> **Work request**
Every line between the top of the data below and the line with "At the DFT (r2SCAN) level, LaRhIrGe2", both ends included, must be retyped exactly.

Stored data entries
Calculated properties

At the DFT (r2SCAN) level, VRuPt2 (#123) shows an unscreened Drude ħω_p of 5.93 eV, an unscreened plasma energy (minimum over polarisation directions) of 5.86 eV, a fraction of incident sunlight absorbed by an opaque specimen of 33 %, a T_lum (film thickness 10 nm) of 8 %, a spectral width of the hyperbolic regime of 0.00 eV and an avg. Im ε_inter for λ from 800 to 2500 nm of 41.
According to r2SCAN+U, Fe9Ti7O24 (P1) has a second-order elastic constant C24 of -8.4 GPa, a second-order elastic constant C25 of -3.5 GPa, a second-order elastic constant C26 of 13.5 GPa, a second-order elastic constant C34 of -24.6 GPa, a second-order elastic constant C35 of 8.3 GPa and a second-order elastic constant C36 of 2.5 GPa.
According to r2SCAN+U, TlMn2SnO6 (#1) has an EFG tensor eigenvalue Vzz for Tl of 18.1 ×10²¹ V/m², a η of the EFG at Tl of 0.07, an EFG tensor eigenvalue Vzz for Sn of 6.33 ×10²¹ V/m² and a η of the EFG at Sn of 0.31.
According to DFT (r2SCAN), Zr2BiP (#194) has a mean Bader atomic volume of zirconium of 15.1 Å³, a mean Bader atomic volume of bismuth of 33.4 Å³ and a mean Bader atomic volume of phosphorus of 24.4 Å³.
At the r2SCAN shifted to the HSE06 gap level, PbUV2O9 (#14) shows a photon energy at which the direct absorption coefficient reaches 1 μm⁻¹ of 4.04 eV, a computed offset of the absorption onset above the band gap of 0.09 eV, a photon energy at which the direct absorption coefficient reaches 10 μm⁻¹ of 4.33 eV, an α at 589 nm (direct transitions only) of 0.00 per μm and an ideal PCE at 0.5 μm absorber thickness (direct transitions only) of 0.0 %.
At the DFT (r2SCAN) level, LaRhIrGe2 (#129) shows a mean Bader atomic volume of lanthanum of 20.4 Å³, a mean Bader atomic volume of rhodium of 19.5 Å³, a mean Bader atomic volume of iridium of 22.9 Å³ and a mean Bader atomic volume of germanium of 15.4 Å³.
According to DFT (r2SCAN), La3Ag3Ga2 (Cmcm) has an unscreened Drude ħω_p of 2.46 eV, an unscreened plasma energy (minimum over polarisation directions) of 2.18 eV, a lowest plasmon energy of 11.63 eV, a plasmonic FOM (−Re ε/Im ε) at 633 nm of 0.32, a fraction of incident sunlight absorbed by an opaque specimen of 40 % and a T_lum (film thickness 10 nm) of 31 %.
According to r2SCAN+rVV10, Sr3PtP2 (#62) has an electron density-of-states effective mass of 1.2 m_e, an effective conduction band density of states (300 K) of 3.1e+19 per cm³, an energy distance from the lowest conduction band to the next of 0.00 eV, a mh* of 0.55 m_e, a hole density-of-states effective mass of 1.9 m_e and an effective density of states at the valence band edge at 300 K of 6.8e+19 per cm³.
At the DFT (r2SCAN) level, CrTi2S4 (#12) shows an E_form of -1.4 eV/atom.
According to r2SCAN shifted to the HSE06 gap, BiMgGa2O6 (#15) has a computed offset of the absorption onset above the band gap of 0.20 eV, a photon energy at which the direct absorption coefficient reaches 10 μm⁻¹ of 1.19 eV, an α at 589 nm (direct transitions only) of 1.9 per μm and an ideal PCE at 0.5 μm absorber thickness (direct transitions only) of 17.9 %.
According to DFT (r2SCAN), Ti2W4Al3C3 (#15) has a W–C nearest-neighbor distance of 2.09 Å, a Ti–C nearest-neighbor distance of 2.12 Å and a W–Al nearest-neighbor distance of 2.78 Å.
At the r2SCAN+rVV10 level, CsMgSbS3 (#11) shows an energy separation between the two highest valence bands of 0.01 eV.
At the DFT (r2SCAN) level, Y5Ir4In (P4/mmm) shows an ε2^inter(0.5 eV) of 90, an ε2^inter(0.75 eV) of 73, an ε2^inter(1 eV) of 37, an ε2^inter(1.25 eV) of 28, an ε2^inter(1.5 eV) of 19 and an ε2^inter(2 eV) of 11.
At the r2SCAN+rVV10 shifted to the HSE06 gap level, C6H14O5 (#4) shows a zero-frequency electronic refractive index of 1.56, an ε∞ of 2.43, an index of refraction at 589 nm of 1.57, a long-wavelength Δn of 0.020, a birefringence value (Δn) at λ = 589 nm of 0.020 and an Abbe number of 80.
At the DFT (r2SCAN) level, AuSnAs2 (#12) shows a cell volume per atom of 23 Å³/atom.
At the DFT (r2SCAN) level, BaCu4TiO(PO4)4 (#129) shows a computed band gap Eg of 1.8 eV.
According to r2SCAN+U, Mg3Cr2O8 (#20) has a Cr–O nearest-neighbor distance of 1.68 Å and a Mg–O nearest-neighbor distance of 2.01 Å.
According to r2SCAN+rVV10, NaSn5Br12 (#12) has a cell volume per atom of 33 Å³/atom.
At the r2SCAN+rVV10 level, AgS2Cl (C2/m) shows an EFG tensor eigenvalue Vzz for Cl of 8.26 ×10²¹ V/m², a η of the EFG at Cl of 0.47, a Cl NQCC (absolute value) of 16.3 MHz and a highest zero-field quadrupole resonance frequency of the Cl nuclei of 8.45 MHz.
At the DFT (r2SCAN) level, Cr4InGeN2 (#187) shows an ε2^inter(0.5 eV) of 22, an ε2^inter(0.75 eV) of 49, an ε2^inter(1 eV) of 37, an ε2^inter(1.25 eV) of 24, an ε2^inter(1.5 eV) of 23 and an ε2^inter(2 eV) of 20.
At the r2SCAN+U level, NiFeV4O12 (#5) shows a bulk modulus of 67 GPa.
According to DFT (r2SCAN), Zr2Co (#63) has an unscreened plasma frequency of 3.82 eV, a vF,rms of 3.53 ×10⁵ m/s, a bulk resistivity × electron mean free path of 12.9 ×10⁻¹⁶ Ω m², a lowest Drude plasma frequency of 3.17 eV, a largest principal value of ωp of 4.66 eV and a resistivity–mean free path product along the best axis of 8.76 ×10⁻¹⁶ Ω m².
At the r2SCAN+rVV10 level, InBr2Cl (#5) shows a bulk modulus of 16 GPa.
According to DFT (r2SCAN), CuAl (#62) has an unscreened Drude ħω_p of 6.95 eV, an unscreened plasma energy (minimum over polarisation directions) of 6.76 eV, a lowest plasmon energy of 17.04 eV, a plasmonic FOM (−Re ε/Im ε) at 633 nm of 0.15, a fraction of incident sunlight absorbed by an opaque specimen of 32 % and a T_lum (film thickness 10 nm) of 15 %.
According to DFT (r2SCAN), Zr3Ir2PdZn2Al (#38) has an E_form of -0.8 eV/atom.
According to DFT (r2SCAN), Mg2ZnSb2 (Ibam) has a N(EF) with SOC of 0.11 per eV per atom.
According to r2SCAN+rVV10, KGdTe4 (#125) has a hole effective mass in the ab plane of 0.31 m_e and an effective mass of holes in the c direction of 20 m_e.
According to r2SCAN+rVV10, La6PtSe3S2 (#12) has an unscreened plasma frequency of 2.37 eV, a vF,rms of 3.44 ×10⁵ m/s, a bulk resistivity × electron mean free path of 32.3 ×10⁻¹⁶ Ω m², a lowest Drude plasma frequency of 1.56 eV, a largest principal value of ωp of 2.90 eV and a resistivity–mean free path product along the best axis of 22.9 ×10⁻¹⁶ Ω m².
At the DFT (r2SCAN) level, CeRhTe (#216) shows an E_VBM − E_VBM(opposite spin) of 0.57 eV and an opposite-spin conduction band edge above the CBM of 0.01 eV.
According to DFT (r2SCAN), MoCrB2 (#109) has a largest spin magnetic moment in an atom-centered sphere of 1.08 Bohr magnetons.
At the DFT (r2SCAN) level, Pd7Cu3 (#12) shows a second-order elastic constant C11 of 256 GPa, a second-order elastic constant C12 of 163 GPa, a second-order elastic constant C13 of 113 GPa, a second-order elastic constant C22 of 217 GPa, a second-order elastic constant C23 of 159 GPa and a second-order elastic constant C33 of 265 GPa.
According to DFT (r2SCAN), Hf2Ga5 (#127) has a cell volume per atom of 18 Å³/atom.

> **Exercise result**
Calculated properties

At the DFT (r2SCAN) level, VRuPt2 (#123) shows an unscreened Drude ħω_p of 5.93 eV, an unscreened plasma energy (minimum over polarisation directions) of 5.86 eV, a fraction of incident sunlight absorbed by an opaque specimen of 33 %, a T_lum (film thickness 10 nm) of 8 %, a spectral width of the hyperbolic regime of 0.00 eV and an avg. Im ε_inter for λ from 800 to 2500 nm of 41.
According to r2SCAN+U, Fe9Ti7O24 (P1) has a second-order elastic constant C24 of -8.4 GPa, a second-order elastic constant C25 of -3.5 GPa, a second-order elastic constant C26 of 13.5 GPa, a second-order elastic constant C34 of -24.6 GPa, a second-order elastic constant C35 of 8.3 GPa and a second-order elastic constant C36 of 2.5 GPa.
According to r2SCAN+U, TlMn2SnO6 (#1) has an EFG tensor eigenvalue Vzz for Tl of 18.1 ×10²¹ V/m², a η of the EFG at Tl of 0.07, an EFG tensor eigenvalue Vzz for Sn of 6.33 ×10²¹ V/m² and a η of the EFG at Sn of 0.31.
According to DFT (r2SCAN), Zr2BiP (#194) has a mean Bader atomic volume of zirconium of 15.1 Å³, a mean Bader atomic volume of bismuth of 33.4 Å³ and a mean Bader atomic volume of phosphorus of 24.4 Å³.
At the r2SCAN shifted to the HSE06 gap level, PbUV2O9 (#14) shows a photon energy at which the direct absorption coefficient reaches 1 μm⁻¹ of 4.04 eV, a computed offset of the absorption onset above the band gap of 0.09 eV, a photon energy at which the direct absorption coefficient reaches 10 μm⁻¹ of 4.33 eV, an α at 589 nm (direct transitions only) of 0.00 per μm and an ideal PCE at 0.5 μm absorber thickness (direct transitions only) of 0.0 %.
At the DFT (r2SCAN) level, LaRhIrGe2 (#129) shows a mean Bader atomic volume of lanthanum of 20.4 Å³, a mean Bader atomic volume of rhodium of 19.5 Å³, a mean Bader atomic volume of iridium of 22.9 Å³ and a mean Bader atomic volume of germanium of 15.4 Å³.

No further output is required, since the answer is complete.